Using the records below, quote only the span that opens with the line containing "bcc Na (110)/cubic" and closes with the line containing "hexagonal MoC (10-10)/cubic", exactly and inclusively.

▶

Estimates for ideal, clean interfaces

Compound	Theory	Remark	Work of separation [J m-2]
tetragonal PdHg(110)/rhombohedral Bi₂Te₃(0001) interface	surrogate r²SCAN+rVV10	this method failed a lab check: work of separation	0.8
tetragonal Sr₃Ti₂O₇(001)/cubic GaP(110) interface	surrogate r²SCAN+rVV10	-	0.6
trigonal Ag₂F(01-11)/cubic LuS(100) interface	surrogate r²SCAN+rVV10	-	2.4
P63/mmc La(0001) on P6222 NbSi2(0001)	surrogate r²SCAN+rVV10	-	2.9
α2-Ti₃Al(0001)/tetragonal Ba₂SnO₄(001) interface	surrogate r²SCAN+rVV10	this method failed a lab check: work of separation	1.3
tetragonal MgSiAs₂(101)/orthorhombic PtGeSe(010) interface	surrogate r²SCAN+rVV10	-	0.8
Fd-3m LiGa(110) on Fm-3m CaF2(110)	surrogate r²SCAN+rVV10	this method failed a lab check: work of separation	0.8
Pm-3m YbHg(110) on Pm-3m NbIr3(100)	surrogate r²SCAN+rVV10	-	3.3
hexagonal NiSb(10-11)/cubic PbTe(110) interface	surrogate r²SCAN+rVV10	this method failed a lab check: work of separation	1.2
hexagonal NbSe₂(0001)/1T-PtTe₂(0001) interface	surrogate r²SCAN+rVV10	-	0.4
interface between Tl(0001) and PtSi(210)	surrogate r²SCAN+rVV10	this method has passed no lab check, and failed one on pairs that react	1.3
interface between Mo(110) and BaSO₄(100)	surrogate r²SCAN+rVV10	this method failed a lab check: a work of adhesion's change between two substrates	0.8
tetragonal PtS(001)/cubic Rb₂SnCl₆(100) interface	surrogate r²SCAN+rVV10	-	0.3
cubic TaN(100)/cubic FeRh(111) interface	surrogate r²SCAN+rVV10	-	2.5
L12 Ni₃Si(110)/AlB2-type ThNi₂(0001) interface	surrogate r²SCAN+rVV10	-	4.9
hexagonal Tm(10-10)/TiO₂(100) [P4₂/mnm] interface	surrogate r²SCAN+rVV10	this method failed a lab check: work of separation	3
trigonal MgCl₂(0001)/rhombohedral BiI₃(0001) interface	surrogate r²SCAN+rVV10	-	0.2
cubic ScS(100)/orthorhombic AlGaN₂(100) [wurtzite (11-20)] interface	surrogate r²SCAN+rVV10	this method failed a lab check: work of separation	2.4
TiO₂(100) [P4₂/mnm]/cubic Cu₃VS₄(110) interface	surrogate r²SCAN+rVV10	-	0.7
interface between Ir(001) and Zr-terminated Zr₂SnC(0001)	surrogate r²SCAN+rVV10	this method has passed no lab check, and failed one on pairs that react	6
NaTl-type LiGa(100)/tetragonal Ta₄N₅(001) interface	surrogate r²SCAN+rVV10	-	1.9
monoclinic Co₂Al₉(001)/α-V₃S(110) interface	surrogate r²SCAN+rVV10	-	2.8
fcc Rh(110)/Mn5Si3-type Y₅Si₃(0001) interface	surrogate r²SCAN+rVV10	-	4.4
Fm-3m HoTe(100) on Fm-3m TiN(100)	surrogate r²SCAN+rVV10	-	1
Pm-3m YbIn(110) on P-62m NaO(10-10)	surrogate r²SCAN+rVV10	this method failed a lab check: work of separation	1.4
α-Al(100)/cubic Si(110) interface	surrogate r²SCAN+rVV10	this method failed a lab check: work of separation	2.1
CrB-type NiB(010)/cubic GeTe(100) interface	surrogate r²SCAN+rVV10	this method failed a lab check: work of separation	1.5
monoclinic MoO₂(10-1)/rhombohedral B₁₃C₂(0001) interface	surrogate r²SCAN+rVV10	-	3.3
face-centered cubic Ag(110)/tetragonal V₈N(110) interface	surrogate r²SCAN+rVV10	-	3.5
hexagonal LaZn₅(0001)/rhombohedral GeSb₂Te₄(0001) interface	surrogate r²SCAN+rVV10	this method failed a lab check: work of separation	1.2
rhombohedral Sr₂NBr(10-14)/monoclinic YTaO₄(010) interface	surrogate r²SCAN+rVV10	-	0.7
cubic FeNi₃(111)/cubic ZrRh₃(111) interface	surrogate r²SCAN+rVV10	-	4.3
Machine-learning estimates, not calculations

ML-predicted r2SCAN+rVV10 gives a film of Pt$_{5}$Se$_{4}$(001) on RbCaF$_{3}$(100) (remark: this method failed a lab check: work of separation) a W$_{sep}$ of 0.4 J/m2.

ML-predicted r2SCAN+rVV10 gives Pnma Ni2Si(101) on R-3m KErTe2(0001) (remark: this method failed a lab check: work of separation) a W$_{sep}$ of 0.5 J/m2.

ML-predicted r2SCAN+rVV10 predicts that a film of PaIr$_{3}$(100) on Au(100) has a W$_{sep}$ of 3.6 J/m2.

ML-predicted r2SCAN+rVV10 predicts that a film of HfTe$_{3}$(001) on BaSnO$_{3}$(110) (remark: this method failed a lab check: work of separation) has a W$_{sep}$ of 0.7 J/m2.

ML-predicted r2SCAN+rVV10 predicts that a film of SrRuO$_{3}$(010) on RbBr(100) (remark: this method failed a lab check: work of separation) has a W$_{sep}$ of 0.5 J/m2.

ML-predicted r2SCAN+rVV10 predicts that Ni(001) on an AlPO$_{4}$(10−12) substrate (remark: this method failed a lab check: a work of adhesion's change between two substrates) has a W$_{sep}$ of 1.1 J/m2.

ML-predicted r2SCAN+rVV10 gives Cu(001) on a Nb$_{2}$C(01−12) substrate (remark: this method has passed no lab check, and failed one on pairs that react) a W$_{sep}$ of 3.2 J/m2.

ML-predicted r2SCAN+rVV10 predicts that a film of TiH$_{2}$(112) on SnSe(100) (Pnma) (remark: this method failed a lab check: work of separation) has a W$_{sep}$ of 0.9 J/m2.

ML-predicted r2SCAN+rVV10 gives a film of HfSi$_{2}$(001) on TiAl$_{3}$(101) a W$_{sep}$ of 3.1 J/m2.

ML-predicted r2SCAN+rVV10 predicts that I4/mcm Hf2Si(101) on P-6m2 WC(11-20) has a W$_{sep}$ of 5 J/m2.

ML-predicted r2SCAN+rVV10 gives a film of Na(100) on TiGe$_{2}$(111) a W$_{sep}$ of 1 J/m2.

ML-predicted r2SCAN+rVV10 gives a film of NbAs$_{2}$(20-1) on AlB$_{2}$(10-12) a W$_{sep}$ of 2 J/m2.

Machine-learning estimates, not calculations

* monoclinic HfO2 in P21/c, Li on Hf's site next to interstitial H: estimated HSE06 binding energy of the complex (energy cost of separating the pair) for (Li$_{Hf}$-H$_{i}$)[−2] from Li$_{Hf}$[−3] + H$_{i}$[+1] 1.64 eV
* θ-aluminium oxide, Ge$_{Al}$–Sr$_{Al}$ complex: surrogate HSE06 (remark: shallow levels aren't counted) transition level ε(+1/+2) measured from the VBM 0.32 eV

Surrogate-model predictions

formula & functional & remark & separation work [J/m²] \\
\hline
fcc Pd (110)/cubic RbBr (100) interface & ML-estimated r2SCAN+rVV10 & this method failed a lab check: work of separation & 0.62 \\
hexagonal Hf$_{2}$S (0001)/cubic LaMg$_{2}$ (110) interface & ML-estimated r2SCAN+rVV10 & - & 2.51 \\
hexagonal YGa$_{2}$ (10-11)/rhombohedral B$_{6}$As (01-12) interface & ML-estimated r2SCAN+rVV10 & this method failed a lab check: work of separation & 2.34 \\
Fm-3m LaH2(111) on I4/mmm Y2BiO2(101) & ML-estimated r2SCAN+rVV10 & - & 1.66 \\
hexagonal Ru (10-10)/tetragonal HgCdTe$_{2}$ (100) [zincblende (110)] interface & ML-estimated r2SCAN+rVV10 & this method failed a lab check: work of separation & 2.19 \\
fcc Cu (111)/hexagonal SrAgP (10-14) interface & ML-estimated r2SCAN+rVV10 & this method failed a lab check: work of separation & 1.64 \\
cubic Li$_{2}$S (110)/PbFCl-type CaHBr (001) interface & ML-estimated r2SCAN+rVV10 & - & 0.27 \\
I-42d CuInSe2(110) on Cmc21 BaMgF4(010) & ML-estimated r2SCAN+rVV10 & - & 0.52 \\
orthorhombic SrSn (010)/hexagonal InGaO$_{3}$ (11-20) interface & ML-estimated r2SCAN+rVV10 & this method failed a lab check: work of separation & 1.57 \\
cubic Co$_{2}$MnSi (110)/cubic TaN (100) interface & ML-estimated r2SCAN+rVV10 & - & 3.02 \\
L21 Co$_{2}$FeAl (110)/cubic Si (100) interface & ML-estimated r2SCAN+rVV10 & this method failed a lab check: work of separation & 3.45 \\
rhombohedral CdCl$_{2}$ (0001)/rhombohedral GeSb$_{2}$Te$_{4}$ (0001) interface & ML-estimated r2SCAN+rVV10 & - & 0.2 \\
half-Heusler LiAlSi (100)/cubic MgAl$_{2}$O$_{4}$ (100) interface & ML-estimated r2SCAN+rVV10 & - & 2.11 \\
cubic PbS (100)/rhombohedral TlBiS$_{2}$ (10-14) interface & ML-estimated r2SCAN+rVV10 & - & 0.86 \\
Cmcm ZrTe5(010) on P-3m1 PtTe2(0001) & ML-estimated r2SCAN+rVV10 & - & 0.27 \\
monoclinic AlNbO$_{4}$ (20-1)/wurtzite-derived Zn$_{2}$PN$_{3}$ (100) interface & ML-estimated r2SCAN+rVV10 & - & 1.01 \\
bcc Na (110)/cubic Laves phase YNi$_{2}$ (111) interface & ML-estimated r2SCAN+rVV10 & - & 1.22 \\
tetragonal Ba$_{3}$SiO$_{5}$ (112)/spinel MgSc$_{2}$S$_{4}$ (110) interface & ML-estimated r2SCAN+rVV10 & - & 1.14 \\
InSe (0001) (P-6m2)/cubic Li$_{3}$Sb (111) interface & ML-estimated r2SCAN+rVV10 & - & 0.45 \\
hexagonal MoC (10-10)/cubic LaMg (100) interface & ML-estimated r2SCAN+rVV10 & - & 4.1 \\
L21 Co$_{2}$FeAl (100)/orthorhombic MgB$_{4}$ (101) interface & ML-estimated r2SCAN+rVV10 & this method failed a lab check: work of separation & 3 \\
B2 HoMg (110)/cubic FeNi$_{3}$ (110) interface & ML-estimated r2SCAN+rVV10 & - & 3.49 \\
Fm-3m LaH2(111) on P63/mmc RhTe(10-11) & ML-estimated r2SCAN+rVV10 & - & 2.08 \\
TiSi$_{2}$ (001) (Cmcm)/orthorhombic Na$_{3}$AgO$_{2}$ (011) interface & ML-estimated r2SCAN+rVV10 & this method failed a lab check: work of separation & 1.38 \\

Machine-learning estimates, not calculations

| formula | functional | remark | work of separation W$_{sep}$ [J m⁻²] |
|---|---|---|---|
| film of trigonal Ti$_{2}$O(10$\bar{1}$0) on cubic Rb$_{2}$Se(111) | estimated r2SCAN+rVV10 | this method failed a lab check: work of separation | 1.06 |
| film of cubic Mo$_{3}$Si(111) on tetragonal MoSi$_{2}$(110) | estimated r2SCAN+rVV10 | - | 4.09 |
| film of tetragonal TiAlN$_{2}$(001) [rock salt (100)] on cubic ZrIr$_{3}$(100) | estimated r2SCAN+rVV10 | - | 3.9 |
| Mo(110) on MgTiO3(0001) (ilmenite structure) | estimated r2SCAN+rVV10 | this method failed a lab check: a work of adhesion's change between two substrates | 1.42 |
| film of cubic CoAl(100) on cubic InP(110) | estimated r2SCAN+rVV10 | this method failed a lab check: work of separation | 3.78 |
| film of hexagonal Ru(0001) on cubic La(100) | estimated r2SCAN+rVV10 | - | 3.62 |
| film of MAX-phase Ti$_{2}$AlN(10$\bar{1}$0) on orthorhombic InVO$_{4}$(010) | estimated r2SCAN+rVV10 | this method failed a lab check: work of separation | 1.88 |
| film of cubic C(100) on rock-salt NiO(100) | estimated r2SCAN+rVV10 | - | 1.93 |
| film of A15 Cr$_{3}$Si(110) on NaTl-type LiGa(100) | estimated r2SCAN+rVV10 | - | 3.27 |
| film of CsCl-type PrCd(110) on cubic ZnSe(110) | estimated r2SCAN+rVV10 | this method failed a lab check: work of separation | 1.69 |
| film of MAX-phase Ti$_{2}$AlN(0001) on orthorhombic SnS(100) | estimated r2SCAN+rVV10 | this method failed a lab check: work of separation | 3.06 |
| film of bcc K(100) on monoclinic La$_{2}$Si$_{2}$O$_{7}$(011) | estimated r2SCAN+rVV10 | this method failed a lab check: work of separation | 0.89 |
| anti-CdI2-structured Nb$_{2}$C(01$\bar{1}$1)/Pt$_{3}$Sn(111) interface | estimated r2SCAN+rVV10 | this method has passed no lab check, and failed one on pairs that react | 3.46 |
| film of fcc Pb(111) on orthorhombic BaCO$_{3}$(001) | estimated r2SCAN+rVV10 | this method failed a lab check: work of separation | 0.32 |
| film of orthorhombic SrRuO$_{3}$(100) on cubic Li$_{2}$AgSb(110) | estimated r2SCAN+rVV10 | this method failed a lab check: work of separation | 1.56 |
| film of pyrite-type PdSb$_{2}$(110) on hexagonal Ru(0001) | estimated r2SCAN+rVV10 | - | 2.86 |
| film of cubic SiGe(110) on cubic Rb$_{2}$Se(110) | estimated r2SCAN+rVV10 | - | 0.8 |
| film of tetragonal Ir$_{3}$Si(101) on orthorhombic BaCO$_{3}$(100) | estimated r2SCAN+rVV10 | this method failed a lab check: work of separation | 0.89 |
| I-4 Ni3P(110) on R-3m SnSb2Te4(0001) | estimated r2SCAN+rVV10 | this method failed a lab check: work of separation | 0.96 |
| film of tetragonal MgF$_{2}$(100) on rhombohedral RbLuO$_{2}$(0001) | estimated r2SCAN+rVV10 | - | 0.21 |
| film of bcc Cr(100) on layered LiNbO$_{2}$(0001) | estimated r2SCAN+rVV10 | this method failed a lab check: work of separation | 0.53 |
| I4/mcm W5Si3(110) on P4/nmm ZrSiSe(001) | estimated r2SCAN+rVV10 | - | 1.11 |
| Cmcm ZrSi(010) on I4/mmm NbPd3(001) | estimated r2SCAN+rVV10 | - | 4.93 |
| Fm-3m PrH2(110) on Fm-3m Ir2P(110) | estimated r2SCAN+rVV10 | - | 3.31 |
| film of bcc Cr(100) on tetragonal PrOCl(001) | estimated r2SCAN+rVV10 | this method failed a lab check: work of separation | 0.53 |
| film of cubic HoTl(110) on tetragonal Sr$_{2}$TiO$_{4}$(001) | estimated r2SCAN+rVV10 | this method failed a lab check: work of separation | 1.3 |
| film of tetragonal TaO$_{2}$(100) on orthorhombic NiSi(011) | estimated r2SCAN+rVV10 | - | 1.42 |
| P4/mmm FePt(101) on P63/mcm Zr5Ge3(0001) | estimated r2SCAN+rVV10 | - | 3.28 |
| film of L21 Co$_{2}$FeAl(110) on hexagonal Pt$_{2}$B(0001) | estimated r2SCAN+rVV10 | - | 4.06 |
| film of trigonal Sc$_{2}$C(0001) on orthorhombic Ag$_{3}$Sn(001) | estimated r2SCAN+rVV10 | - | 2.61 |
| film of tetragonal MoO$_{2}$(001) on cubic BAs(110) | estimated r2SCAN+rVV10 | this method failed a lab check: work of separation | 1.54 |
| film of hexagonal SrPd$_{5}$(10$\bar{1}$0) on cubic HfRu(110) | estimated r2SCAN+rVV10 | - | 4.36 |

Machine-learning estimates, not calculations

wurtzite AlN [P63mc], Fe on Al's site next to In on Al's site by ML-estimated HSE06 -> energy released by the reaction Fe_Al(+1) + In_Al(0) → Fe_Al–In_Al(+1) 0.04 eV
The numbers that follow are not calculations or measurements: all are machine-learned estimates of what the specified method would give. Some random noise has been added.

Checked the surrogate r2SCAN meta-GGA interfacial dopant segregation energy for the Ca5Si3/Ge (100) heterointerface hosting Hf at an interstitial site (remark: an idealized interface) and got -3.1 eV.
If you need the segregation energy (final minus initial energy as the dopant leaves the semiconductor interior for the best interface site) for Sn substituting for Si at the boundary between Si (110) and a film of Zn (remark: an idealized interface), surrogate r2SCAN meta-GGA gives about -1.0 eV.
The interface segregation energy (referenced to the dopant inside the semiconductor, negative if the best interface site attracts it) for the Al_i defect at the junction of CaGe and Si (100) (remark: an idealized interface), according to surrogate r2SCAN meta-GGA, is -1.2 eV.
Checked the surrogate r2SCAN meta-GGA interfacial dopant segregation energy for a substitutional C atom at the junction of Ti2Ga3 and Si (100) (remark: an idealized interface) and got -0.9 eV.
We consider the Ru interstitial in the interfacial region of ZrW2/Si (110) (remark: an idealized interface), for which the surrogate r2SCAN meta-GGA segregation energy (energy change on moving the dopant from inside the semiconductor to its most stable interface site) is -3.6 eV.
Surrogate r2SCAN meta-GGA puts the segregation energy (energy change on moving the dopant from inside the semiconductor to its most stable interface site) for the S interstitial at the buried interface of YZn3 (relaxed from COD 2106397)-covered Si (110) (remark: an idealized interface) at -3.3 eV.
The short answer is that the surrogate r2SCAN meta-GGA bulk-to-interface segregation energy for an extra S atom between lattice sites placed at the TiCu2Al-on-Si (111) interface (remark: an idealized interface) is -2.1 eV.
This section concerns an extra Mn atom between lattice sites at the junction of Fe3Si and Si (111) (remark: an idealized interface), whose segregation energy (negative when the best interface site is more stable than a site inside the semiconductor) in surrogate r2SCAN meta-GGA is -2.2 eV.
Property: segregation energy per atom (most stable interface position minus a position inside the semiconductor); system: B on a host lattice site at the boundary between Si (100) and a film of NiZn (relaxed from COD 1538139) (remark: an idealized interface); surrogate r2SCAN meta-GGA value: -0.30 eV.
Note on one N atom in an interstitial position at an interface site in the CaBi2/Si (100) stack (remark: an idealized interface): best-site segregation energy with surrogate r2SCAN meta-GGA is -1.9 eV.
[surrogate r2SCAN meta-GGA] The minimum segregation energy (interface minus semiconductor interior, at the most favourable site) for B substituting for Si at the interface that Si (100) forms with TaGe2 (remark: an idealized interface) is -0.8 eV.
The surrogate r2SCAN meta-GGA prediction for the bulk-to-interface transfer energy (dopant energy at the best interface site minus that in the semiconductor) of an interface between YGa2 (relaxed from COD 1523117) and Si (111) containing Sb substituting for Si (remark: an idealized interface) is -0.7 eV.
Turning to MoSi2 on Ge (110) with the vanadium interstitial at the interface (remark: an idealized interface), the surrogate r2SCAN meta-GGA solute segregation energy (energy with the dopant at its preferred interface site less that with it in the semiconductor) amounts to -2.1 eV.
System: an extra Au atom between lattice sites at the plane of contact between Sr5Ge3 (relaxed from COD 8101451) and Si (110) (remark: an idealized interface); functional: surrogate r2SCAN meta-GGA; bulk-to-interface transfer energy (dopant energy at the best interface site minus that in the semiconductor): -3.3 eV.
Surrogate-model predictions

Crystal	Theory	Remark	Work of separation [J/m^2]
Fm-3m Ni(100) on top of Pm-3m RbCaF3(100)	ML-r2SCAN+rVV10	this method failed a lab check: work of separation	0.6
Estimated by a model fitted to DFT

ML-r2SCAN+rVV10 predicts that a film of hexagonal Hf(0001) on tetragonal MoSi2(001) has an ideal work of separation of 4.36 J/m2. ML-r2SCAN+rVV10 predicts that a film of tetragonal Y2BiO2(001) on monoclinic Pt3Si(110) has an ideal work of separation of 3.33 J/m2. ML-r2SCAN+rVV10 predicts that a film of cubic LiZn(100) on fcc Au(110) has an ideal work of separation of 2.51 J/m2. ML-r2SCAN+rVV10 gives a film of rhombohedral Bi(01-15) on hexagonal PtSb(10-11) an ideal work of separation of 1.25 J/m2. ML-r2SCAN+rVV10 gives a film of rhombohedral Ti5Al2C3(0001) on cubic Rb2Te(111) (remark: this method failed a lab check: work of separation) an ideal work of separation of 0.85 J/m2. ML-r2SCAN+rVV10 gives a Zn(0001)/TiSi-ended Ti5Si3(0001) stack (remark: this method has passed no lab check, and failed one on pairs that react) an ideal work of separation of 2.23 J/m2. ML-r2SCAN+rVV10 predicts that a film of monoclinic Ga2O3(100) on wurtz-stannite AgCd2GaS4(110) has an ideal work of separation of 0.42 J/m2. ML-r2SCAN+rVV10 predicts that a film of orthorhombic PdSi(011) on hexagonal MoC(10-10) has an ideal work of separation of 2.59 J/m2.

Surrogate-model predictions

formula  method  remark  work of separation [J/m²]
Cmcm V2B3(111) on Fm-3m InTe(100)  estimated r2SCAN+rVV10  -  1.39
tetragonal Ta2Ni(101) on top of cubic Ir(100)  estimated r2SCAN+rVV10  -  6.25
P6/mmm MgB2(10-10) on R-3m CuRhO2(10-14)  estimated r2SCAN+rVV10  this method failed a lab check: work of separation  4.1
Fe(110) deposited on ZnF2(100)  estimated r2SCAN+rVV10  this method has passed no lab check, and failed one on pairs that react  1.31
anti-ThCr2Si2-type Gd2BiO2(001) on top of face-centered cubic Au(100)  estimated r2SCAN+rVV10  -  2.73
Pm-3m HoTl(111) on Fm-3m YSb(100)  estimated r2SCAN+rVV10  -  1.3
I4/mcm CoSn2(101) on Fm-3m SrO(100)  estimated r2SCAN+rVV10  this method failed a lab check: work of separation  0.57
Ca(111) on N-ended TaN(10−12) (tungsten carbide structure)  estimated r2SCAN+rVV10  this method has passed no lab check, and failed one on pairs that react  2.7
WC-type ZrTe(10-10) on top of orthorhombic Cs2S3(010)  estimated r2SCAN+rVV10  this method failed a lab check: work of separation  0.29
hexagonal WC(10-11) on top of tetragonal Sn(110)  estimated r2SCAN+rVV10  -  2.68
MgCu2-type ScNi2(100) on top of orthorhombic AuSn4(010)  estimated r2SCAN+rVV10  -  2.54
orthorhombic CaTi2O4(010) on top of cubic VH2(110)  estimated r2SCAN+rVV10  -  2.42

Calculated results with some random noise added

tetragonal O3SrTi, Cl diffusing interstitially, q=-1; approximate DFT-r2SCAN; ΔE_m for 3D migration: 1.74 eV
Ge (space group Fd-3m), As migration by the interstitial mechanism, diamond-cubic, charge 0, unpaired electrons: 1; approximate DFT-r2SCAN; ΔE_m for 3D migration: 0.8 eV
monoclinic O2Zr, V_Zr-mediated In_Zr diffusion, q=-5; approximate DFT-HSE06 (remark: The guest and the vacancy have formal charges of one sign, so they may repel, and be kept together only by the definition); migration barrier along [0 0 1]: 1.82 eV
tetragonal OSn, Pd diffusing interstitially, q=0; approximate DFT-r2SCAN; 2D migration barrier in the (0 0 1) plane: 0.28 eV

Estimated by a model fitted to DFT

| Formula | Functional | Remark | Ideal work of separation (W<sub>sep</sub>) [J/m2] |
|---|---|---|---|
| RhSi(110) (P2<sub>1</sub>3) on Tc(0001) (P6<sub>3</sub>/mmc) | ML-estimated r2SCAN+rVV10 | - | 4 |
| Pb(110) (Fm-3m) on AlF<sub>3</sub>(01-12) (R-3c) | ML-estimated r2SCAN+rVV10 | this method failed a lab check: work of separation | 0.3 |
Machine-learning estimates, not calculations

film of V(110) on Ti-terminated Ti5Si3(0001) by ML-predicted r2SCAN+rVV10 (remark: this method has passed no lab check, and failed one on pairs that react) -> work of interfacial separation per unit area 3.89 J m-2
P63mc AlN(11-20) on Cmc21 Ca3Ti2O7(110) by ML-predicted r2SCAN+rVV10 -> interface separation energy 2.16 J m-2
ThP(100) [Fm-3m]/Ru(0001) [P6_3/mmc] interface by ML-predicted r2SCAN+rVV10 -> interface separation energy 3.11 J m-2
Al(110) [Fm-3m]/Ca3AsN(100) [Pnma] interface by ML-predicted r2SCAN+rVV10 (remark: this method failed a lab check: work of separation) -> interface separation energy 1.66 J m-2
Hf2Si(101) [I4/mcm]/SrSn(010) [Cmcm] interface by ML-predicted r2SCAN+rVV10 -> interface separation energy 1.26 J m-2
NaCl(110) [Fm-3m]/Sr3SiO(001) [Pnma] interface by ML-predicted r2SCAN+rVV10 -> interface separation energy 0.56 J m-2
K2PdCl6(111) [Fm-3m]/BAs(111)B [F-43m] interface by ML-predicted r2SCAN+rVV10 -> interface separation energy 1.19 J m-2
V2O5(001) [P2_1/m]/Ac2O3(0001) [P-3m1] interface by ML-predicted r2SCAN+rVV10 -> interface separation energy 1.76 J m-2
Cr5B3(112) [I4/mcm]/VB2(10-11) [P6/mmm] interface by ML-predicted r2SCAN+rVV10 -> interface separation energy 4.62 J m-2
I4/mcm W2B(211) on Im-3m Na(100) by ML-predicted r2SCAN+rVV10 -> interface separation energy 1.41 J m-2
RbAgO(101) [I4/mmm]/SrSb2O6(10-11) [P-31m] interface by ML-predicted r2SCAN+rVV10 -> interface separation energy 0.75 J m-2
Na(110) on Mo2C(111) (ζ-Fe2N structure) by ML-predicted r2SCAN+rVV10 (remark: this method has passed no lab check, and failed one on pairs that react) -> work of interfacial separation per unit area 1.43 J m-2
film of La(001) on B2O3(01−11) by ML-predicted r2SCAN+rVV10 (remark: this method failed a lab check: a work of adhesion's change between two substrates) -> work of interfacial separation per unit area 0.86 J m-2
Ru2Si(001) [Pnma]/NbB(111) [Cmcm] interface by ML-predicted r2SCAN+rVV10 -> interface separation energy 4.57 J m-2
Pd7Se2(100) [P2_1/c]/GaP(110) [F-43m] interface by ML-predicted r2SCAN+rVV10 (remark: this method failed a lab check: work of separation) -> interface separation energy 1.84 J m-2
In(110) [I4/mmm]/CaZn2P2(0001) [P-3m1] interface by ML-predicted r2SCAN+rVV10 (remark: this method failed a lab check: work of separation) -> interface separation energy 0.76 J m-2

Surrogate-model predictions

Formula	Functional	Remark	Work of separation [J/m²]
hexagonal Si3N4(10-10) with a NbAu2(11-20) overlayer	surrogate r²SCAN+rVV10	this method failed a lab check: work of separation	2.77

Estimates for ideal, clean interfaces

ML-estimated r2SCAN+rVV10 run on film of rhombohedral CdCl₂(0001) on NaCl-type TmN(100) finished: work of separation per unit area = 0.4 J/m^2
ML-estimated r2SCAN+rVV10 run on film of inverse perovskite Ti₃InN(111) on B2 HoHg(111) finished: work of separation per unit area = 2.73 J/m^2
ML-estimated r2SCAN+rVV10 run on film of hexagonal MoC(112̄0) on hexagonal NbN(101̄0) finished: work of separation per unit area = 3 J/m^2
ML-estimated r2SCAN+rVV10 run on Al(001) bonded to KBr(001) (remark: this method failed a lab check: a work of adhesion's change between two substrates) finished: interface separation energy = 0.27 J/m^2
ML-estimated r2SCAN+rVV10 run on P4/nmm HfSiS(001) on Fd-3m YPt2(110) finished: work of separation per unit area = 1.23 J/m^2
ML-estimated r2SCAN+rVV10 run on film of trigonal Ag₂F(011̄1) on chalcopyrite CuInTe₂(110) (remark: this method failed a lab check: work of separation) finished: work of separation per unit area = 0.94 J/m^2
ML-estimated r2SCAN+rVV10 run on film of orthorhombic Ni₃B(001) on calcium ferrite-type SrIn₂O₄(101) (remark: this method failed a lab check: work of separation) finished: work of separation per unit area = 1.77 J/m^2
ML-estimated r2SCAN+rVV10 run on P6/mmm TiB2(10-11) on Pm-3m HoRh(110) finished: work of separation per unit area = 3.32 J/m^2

◀

■ FINISHED EXERCISE ■
bcc Na (110)/cubic Laves phase YNi$_{2}$ (111) interface & ML-estimated r2SCAN+rVV10 & - & 1.22 \\
tetragonal Ba$_{3}$SiO$_{5}$ (112)/spinel MgSc$_{2}$S$_{4}$ (110) interface & ML-estimated r2SCAN+rVV10 & - & 1.14 \\
InSe (0001) (P-6m2)/cubic Li$_{3}$Sb (111) interface & ML-estimated r2SCAN+rVV10 & - & 0.45 \\
hexagonal MoC (10-10)/cubic LaMg (100) interface & ML-estimated r2SCAN+rVV10 & - & 4.1 \\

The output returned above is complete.